| Task description |
With the material below, print exactly the lines between the line holding "172 | 0.62 |" and the line holding "93 | 1.83 |", inclusive. Add nothing else.

:::

| 32 | 3.54 | 0.344 | 1.836 | 0.345 | 1.492 | 1.492 | 59 | 0.28 |
| 33 | 3.54 | 1.709 | 2.913 | 1.709 | 1.204 | 1.204 | 172 | 0.62 |
| 34 | 3.54 | did not converge |  |  |  |  |  |  |
| 35 | 3.54 | 1.672 | 2.746 | 1.671 | 1.074 | 1.074 | 160 | 0.60 |
| 36 | 3.54 | 1.103 | 1.353 | 1.101 | 0.250 | 0.252 | 146 | 0.32 |
| 37 | 3.54 | 1.470 | 2.700 | 1.470 | 1.230 | 1.230 | 342 | 0.41 |
| 38 | 3.54 | 0.985 | 1.123 | 0.985 | 0.138 | 0.138 | 188 | 0.42 |
| 39 | 3.54 | 0.146 | 1.860 | 0.146 | 1.714 | 1.714 | 65 | 0.33 |
| 40 | 3.54 | 0.298 | 1.601 | 0.309 | 1.303 | 1.292 | 51 | 0.33 |
| 41 | 3.54 | 1.586 | 3.742 | 1.589 | 2.156 | 2.153 | 102 | 0.68 |
| 42 | 3.54 | 0.247 | 1.681 | 0.252 | 1.434 | 1.429 | 102 | 1.98 |
| 43 | 3.54 | 1.773 | 3.059 | 1.773 | 1.285 | 1.285 | 219 | 0.63 |
| 44 | 3.54 | 0.357 | 1.615 | 0.353 | 1.258 | 1.261 | 59 | 0.32 |
| 45 | 3.54 | 0.362 | 1.708 | 0.362 | 1.346 | 1.346 | 58 | 0.28 |
| 46 | 3.54 | 1.771 | 3.169 | 1.771 | 1.397 | 1.397 | 210 | 0.64 |
| 47 | 3.57 | 1.103 | 1.103 | 0.247 | 0.000 | 0.855 | 297 | 0.66 |
| 48 | 3.60 | 0.289 | 1.240 | 1.240 | 0.951 | 0.000 | 128 | 0.71 |
| 49 | 3.62 | 0.245 | 2.313 | 0.353 | 2.069 | 1.961 | 143 | 1.94 |
| 50 | 3.62 | 0.019 | 1.386 | 0.363 | 1.367 | 1.023 | 93 | 1.83 |
| 51 | 3.67 | 0.288 | 3.091 | 1.390 | 2.803 | 1.701 | 175 | 2.00 |
| 52 | 3.71 | did not converge |  |  |  |  |  |  |
| 53 | 3.72 | did not converge |  |  |  |  |  |  |
| 54 | 3.73 | did not converge |  |  |  |  |  |  |
| 55 | 3.73 | did not converge |  |  |  |  |  |  |
| 56 | 3.74 | 0.247 | 2.712 | 1.772 | 2.465 | 0.940 | 329 | 1.94 |
| 57 | 3.74 | did not converge |  |  |  |  |  |  |
| 58 | 3.75 | 1.774 | 2.635 | 0.339 | 0.862 | 2.296 | 236 | 1.91 |
| 59 | 3.79 | 1.480 | 3.772 | 1.039 | 2.292 | 2.733 | 231 | 0.57 |
| 60 | 3.85 | did not converge |  |  |  |  |  |  |

The energy along the ten lowest hops of an Se vacancy in polymorph S1, with a point for each image of the band. The coloured ones are those that first open a way across the crystal.

The ends also give a vacancy's energy on each kind of site. Where the lowest and highest differ, the vacancy can relax in more than one way.

| Atoms | Lowest end (eV) | Highest end (eV) |
| --- | --- | --- |
| 17 | 0.013 | 0.019 |
| 28 | 0.144 | 0.146 |
| 31 | 0.245 | 0.252 |
| 15 | 0.287 | 0.289 |
| 29 | 0.298 | 0.309 |
| 33 | 0.338 | 0.341 |
| 20 | 0.343 | 0.346 |
| 37 | 0.351 | 0.359 |
| 38 | 0.362 | 0.363 |
| 19 | 0.422 | 0.426 |
| 35 | 0.886 | 0.888 |
| 26 | 0.985 | 0.986 |
| 27 | 1.022 | 1.023 |
| 36 | 1.038 | 1.039 |
| 18 | 1.054 | 1.054 |
| 24 | 1.101 | 1.103 |
| 22 | 1.240 | 1.240 |
| 13 | 1.377 | 1.377 |
| 16 | 1.390 | 1.393 |
| 25 | 1.470 | 1.470 |
| 34 | 1.480 | 1.482 |
| 30 | 1.586 | 1.589 |
| 23 | 1.671 | 1.672 |
| 21 | 1.709 | 1.709 |
| 14 | 1.734 | 1.735 |
| 39 | 1.771 | 1.772 |
| 32 | 1.773 | 1.774 |

An easy hop may only rattle a vacancy between two sites. So the hops and their copies under the symmetry were added in order of their saddles, until they joined a site to its own image in another cell. That saddle, measured from the lowest vacancy, is the barrier to crossing the crystal.

| Crosses | Barrier (eV) | Set by hop |
| --- | --- | --- |
| along [1 0 0] | 0.974 | 17 |

The Se sites of polymorph S1 (outlined) and the hops between them whose saddles lie at most 0.97 eV above the lowest vacancy, drawn as straight lines and coloured by that height. They cross the crystal along [1 0 0]. The black outline is the smallest cell (a, b, c = 3.54, 15.06, 21.63 Å; α, β, γ = 91°, 90°, 97°), whose axes needn't be the conventional cell's. Hops that overlap in projection may lie at different depths.

A vacancy's strain and charge reach its images, so the limiting hop was found again in 5×2×1 cells (450 sites, 17.6 Å wide). The largest of the changes in a hop's forward barrier, its backward barrier and its saddle's height above the band's lowest point is taken as the error, or 0.01 eV if it's less.

| Hop | The band's energies in the larger box (eV) | Forward and back there (eV) | In the first box (eV) |
| --- | --- | --- | --- |
| 17 | 0.000, 0.027, 0.145, 0.386, 0.737, 0.945, 0.646, 0.266, 0.154 | 0.945, 0.791 | 0.829, 0.671 |

An Se vacancy crosses the crystal along [1 0 0] over 0.97 ± 0.12 eV. The error is the change in the limiting hop's own barrier in a larger box,
  though a way in more directions may need an earlier row's hop too, and share its error. It leaves out any change in that hop's height above the lowest vacancy, and the potential's own error. The barrier in another direction isn't known, as the bands that would join the sites that way did not converge. Of the 60 bands, 10 did not converge and are left out, so an easier way may exist.

With no vacancies put in, no diffusion of Se through the framework was resolved in 40 ps at up to 1750 K.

:::

| Your response |
| 33 | 3.54 | 1.709 | 2.913 | 1.709 | 1.204 | 1.204 | 172 | 0.62 |
| 34 | 3.54 | did not converge |  |  |  |  |  |  |
| 35 | 3.54 | 1.672 | 2.746 | 1.671 | 1.074 | 1.074 | 160 | 0.60 |
| 36 | 3.54 | 1.103 | 1.353 | 1.101 | 0.250 | 0.252 | 146 | 0.32 |
| 37 | 3.54 | 1.470 | 2.700 | 1.470 | 1.230 | 1.230 | 342 | 0.41 |
| 38 | 3.54 | 0.985 | 1.123 | 0.985 | 0.138 | 0.138 | 188 | 0.42 |
| 39 | 3.54 | 0.146 | 1.860 | 0.146 | 1.714 | 1.714 | 65 | 0.33 |
| 40 | 3.54 | 0.298 | 1.601 | 0.309 | 1.303 | 1.292 | 51 | 0.33 |
| 41 | 3.54 | 1.586 | 3.742 | 1.589 | 2.156 | 2.153 | 102 | 0.68 |
| 42 | 3.54 | 0.247 | 1.681 | 0.252 | 1.434 | 1.429 | 102 | 1.98 |
| 43 | 3.54 | 1.773 | 3.059 | 1.773 | 1.285 | 1.285 | 219 | 0.63 |
| 44 | 3.54 | 0.357 | 1.615 | 0.353 | 1.258 | 1.261 | 59 | 0.32 |
| 45 | 3.54 | 0.362 | 1.708 | 0.362 | 1.346 | 1.346 | 58 | 0.28 |
| 46 | 3.54 | 1.771 | 3.169 | 1.771 | 1.397 | 1.397 | 210 | 0.64 |
| 47 | 3.57 | 1.103 | 1.103 | 0.247 | 0.000 | 0.855 | 297 | 0.66 |
| 48 | 3.60 | 0.289 | 1.240 | 1.240 | 0.951 | 0.000 | 128 | 0.71 |
| 49 | 3.62 | 0.245 | 2.313 | 0.353 | 2.069 | 1.961 | 143 | 1.94 |
| 50 | 3.62 | 0.019 | 1.386 | 0.363 | 1.367 | 1.023 | 93 | 1.83 |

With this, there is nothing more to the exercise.